◆ Activity
Return the following from the records below: each line, word for word, starting with the line that contains "We ran r2SCAN" and going on through the line that contains "When gaseous TaI2", with nothing outside that range.

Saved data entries
Simulation summary

We ran r2SCAN on an In atom (bonded to 5 O; 3.42 Å from the defect) at an O vacancy holding two H (charge +2; as one H on metal and a hydroxyl; the missing O was bonded to 2 In and 1 Ga; nearest metals Ga at 1.8 Å, In at 2.1 Å, In at 3.0 Å, Ga at 3.7 Å and Ga at 3.7 Å) in InGaZnO4 in the amorphous phase (remark: such values missed their lab check, which had only other elements; a learned potential made the glass) and found that its quadrupole coupling C_Q of ¹¹⁵In is 124 MHz and its field-gradient asymmetry η is 0.39.
We ran PBEsol on the band of the O-H stretch of hydrogen-bonded OH bonded to Si (the lower in wavenumber of 2 such; one mode per cell) at the reacting site after the step O-H* + SiMe2(NMe2)2 → O-SiMe(NMe2)2* + CH4 on α-cristobalite SiO2(101) slab bearing 4.9 single silanols (≡Si-OH) per square nanometer of surface (cell area 1.6 nm²) (remark: not checked against measurements; the product may have lower forms) and found that its infrared intensity (per cell, field normal to the surface) is 1300 km/mol.
When the acid dissociation [BF2(OH)(H2O)] ⇌ [BF2(OH)2]⁻ + H⁺ in water is calculated with ωB97M-V/SMD//B3LYP-D4 with no outer waters and a literature proton hydration energy (remark: this method missed its lab check; the method's mean absolute error on like measurements is 4.1 log units), the pKa at 25 °C is -2.1 and the standard Gibbs energy of reaction at 25 °C is -12.1 kJ/mol.
When near-interface trivalent germanium (two Ge back bonds, one O back bond), SiO2 on Ge(001) (0.6 Å into the Ge from interface 1, total charge 0, reaction: Ge• + H2O → Ge-OH + H) is calculated with HISS (remark: one path at one site in one model; the bonds that change differ from those named; the released atom ends up bonded, not free; an end point may not be fully relaxed; not checked against measurements), the reverse barrier is 0.40 eV.
When gaseous TaI2 is calculated with ωB97M-V//PBE0-D3(BJ) (remark: a ground state's spin is unsure), the ground-state spin multiplicity is 4.
When the gas-phase dissociation GeMe3Cl⁻ (in loosely held pieces) → GeMe3 + Cl⁻ is calculated with ωB97M-V//ωB97X-D3(BJ) (remark: not checked against measurements; the ion is at best metastable; a dipole-bound anion wouldn't show in this basis), the dissociation energy at 0 K is 0.50 eV.
We ran RPBE on rescaled rev-vdW-DF2 geometries on Pd in place of one Mo atom 1.1 Å below the Si-terminated tetragonal MoSi2(112) surface (remark: the same calculation in rev-vdW-DF2 missed its lab check on pure metals; metastable, as a structure with a displaced host atom lies lower) and found that its substitution energy (Pd taken from solid Pd, Mo returned to solid Mo) is 0.83 eV and its segregation energy (from the like site 5.0 Å deep, negative if this site is favored) is -0.86 eV.
When the transfer of one N(CH3)2 group from adsorbed Al(N(CH3)2)2Br to the Al-terminated γ-TiAl(110) surface (leaving adsorbed Al(N(CH3)2)Br) is calculated with rev-vdW-DF2 (remark: this method puts whole depositions too far uphill), the reaction energy (each species adsorbed separately) is 0.09 eV.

◆ Response
We ran r2SCAN on an In atom (bonded to 5 O; 3.42 Å from the defect) at an O vacancy holding two H (charge +2; as one H on metal and a hydroxyl; the missing O was bonded to 2 In and 1 Ga; nearest metals Ga at 1.8 Å, In at 2.1 Å, In at 3.0 Å, Ga at 3.7 Å and Ga at 3.7 Å) in InGaZnO4 in the amorphous phase (remark: such values missed their lab check, which had only other elements; a learned potential made the glass) and found that its quadrupole coupling C_Q of ¹¹⁵In is 124 MHz and its field-gradient asymmetry η is 0.39.
We ran PBEsol on the band of the O-H stretch of hydrogen-bonded OH bonded to Si (the lower in wavenumber of 2 such; one mode per cell) at the reacting site after the step O-H* + SiMe2(NMe2)2 → O-SiMe(NMe2)2* + CH4 on α-cristobalite SiO2(101) slab bearing 4.9 single silanols (≡Si-OH) per square nanometer of surface (cell area 1.6 nm²) (remark: not checked against measurements; the product may have lower forms) and found that its infrared intensity (per cell, field normal to the surface) is 1300 km/mol.
When the acid dissociation [BF2(OH)(H2O)] ⇌ [BF2(OH)2]⁻ + H⁺ in water is calculated with ωB97M-V/SMD//B3LYP-D4 with no outer waters and a literature proton hydration energy (remark: this method missed its lab check; the method's mean absolute error on like measurements is 4.1 log units), the pKa at 25 °C is -2.1 and the standard Gibbs energy of reaction at 25 °C is -12.1 kJ/mol.
When near-interface trivalent germanium (two Ge back bonds, one O back bond), SiO2 on Ge(001) (0.6 Å into the Ge from interface 1, total charge 0, reaction: Ge• + H2O → Ge-OH + H) is calculated with HISS (remark: one path at one site in one model; the bonds that change differ from those named; the released atom ends up bonded, not free; an end point may not be fully relaxed; not checked against measurements), the reverse barrier is 0.40 eV.
When gaseous TaI2 is calculated with ωB97M-V//PBE0-D3(BJ) (remark: a ground state's spin is unsure), the ground-state spin multiplicity is 4.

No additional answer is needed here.